▶ [INSTRUCTIONS TO FOLLOW]: The output should be limited to the line holding "measurements & -1.05 \\" and the lines after it through the end of the entries, each restated exactly.

▶ [GIVEN ENTRIES]:
First-principles data

Formula & System & Functional & Remark & non-dissociative adsorption energy (negative if bound) [eV] \\
\hline
pristine Mo(110) & (cyclopentadienyl)indium adsorbed, 1.12 nm² cell & r²SCAN+rVV10 & the adsorbed molecule has a nearly broken bond & -2.71 \\
amorphous HfO$_{2}$ with 6.7 OH per 100 Å² of surface & HfCl4 adsorbed on a full inhibitor layer of 3-hexyne (bound by hexyne + H* → C6H11*; 2.5 per nm²), 1.19 nm² cell & r²SCAN+rVV10 & not checked against measurements; one patch of a glass that a learned potential made & -1.57 \\
bare C54-TiSi2(001) & trimethoxy(propyl)silane adsorbed, 1.57 nm² cell & optB88-vdW//r²SCAN+rVV10 & not checked against measurements; a lower, reacted state exists; includes a rearrangement of the surface; the slab has a lower form & -2.20 \\
amorphous Al$_{2}$O$_{3}$ with 7.2 OH per 100 Å² of surface & bis(cyclopentadienyl)dihydridomolybdenum adsorbed on a full inhibitor layer of aniline (bound by aniline + OH* → C6H6N* + H2O; 4.5 per nm²), less one molecule per cell,, 1.11 nm² cell & r²SCAN+rVV10 & not checked against measurements; one patch of a glass that a learned potential made; the slab has a lower form & -0.68 \\
pristine W(110) & MoCl5 adsorbed on a full inhibitor layer of butyl(dimethylamino)dimethylsilane (bound by SiMe2(nBu)(NMe2) → SiC8H20N* + ½ H2; 2.0 per nm²), 1.48 nm² cell & r²SCAN+rVV10 & not checked against measurements; the inhibitors move aside, over an unknown barrier & -5.84 \\
α-cristobalite SiO2(101) with 4.9 single silanols per nm² & MoCl5 adsorbed, 1.63 nm² cell & HSE06-D3(BJ)//r²SCAN+rVV10 & not checked against measurements; includes a surface proton's move & -1.16 \\
a-Si$_{3}$N$_{4}$ slab terminated by NH$_{2}$ (4.3 nm⁻²) and NH (4.3 nm⁻²) & tetrakis(dimethylamido)hafnium adsorbed on a full inhibitor layer of acetic acid (bound by AcOH + NH2* → C2H3O2* + NH3; 4.3 per nm²), less one molecule per cell,, 1.16 nm² cell & ωB97M-V//r²SCAN+rVV10 & not checked against measurements; one patch of a glass that a learned potential made; the slab has a lower form & -1.25 \\
pristine Pt(111) & dimethylbis(methylcyclopentadienyl)hafnium adsorbed, 1.07 nm² cell & r²SCAN+rVV10 & a lower, reacted state exists; its electronic state is in doubt & -2.34 \\
clean (100)-oriented TiN surface & MoO2Cl2 adsorbed on a full inhibitor layer of trimethoxy(phenyl)silane (bound by SiPh(OMe)3 → SiC8H11O2* + CH3O*; 1.1 per nm²), 1.78 nm² cell & optB88-vdW//r²SCAN+rVV10 & not checked against measurements; its electronic state is in doubt & -4.75 \\
amorphous Si2N2O with 1.7 NH2, 3.4 OH and 3.4 NH per nm² & SiH3Cl adsorbed, 1.18 nm² cell & ωB97M-V//r²SCAN+rVV10 & not checked against measurements; one patch of a glass that a learned potential made; the slab has a lower form & -0.49 \\
pristine Co(0001) & HfCl4 adsorbed on a full inhibitor layer of acetylacetone (enol) (bound by Hacac → C5H7O2* + ½ H2; 2.7 per nm²), less one molecule per cell,, 1.47 nm² cell & r²SCAN+rVV10 & not checked against measurements & -2.44 \\
amorphous Ta2O5 with 4.7 OH per nm² & butylphosphonic acid adsorbed, 1.27 nm² cell & rev-vdW-DF2//r²SCAN+rVV10 & not checked against measurements; one patch of a glass that a learned potential made; the slab has a lower form & -2.03 \\
pristine Ru(0001) & HCOOH adsorbed, 1.01 nm² cell & r²SCAN+rVV10 & - & -1.01 \\
hydroxylated m-ZrO$_{2}$($\bar{1}$11), bridging OH coverage 4.5 nm⁻² & tricarbonyl(trimethylenemethane)ruthenium adsorbed on a full inhibitor layer of bis(dimethylamino)dimethylsilane (bound by SiMe2(NMe2)2 + H* → SiC4H12N* + C2H7N; 2.3 per nm²), less one molecule per cell,, 1.33 nm² cell & HSE06-D3(BJ)//r²SCAN+rVV10 & not checked against measurements & -1.05 \\
W native oxide, modeled as a-WO$_{3}$ with 4.1 OH/nm² & MoO2Cl2 adsorbed, 1.46 nm² cell & HSE06-D3(BJ)//r²SCAN+rVV10 & not checked against measurements; one patch of a glass that a learned potential made & -0.87 \\
Cu$_{2}$O(100) surface bearing 5.6 bridging OH groups per nm², representing the native oxide of copper & MoCl5 adsorbed, 1.43 nm² cell & rev-vdW-DF2//r²SCAN+rVV10 & not checked against measurements; an electron probably moves on adsorption; includes a rearrangement of the surface & -1.85 \\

▶ [WRITTEN SOLUTION]:
hydroxylated m-ZrO$_{2}$($\bar{1}$11), bridging OH coverage 4.5 nm⁻² & tricarbonyl(trimethylenemethane)ruthenium adsorbed on a full inhibitor layer of bis(dimethylamino)dimethylsilane (bound by SiMe2(NMe2)2 + H* → SiC4H12N* + C2H7N; 2.3 per nm²), less one molecule per cell,, 1.33 nm² cell & HSE06-D3(BJ)//r²SCAN+rVV10 & not checked against measurements & -1.05 \\
W native oxide, modeled as a-WO$_{3}$ with 4.1 OH/nm² & MoO2Cl2 adsorbed, 1.46 nm² cell & HSE06-D3(BJ)//r²SCAN+rVV10 & not checked against measurements; one patch of a glass that a learned potential made & -0.87 \\
Cu$_{2}$O(100) surface bearing 5.6 bridging OH groups per nm², representing the native oxide of copper & MoCl5 adsorbed, 1.43 nm² cell & rev-vdW-DF2//r²SCAN+rVV10 & not checked against measurements; an electron probably moves on adsorption; includes a rearrangement of the surface & -1.85 \\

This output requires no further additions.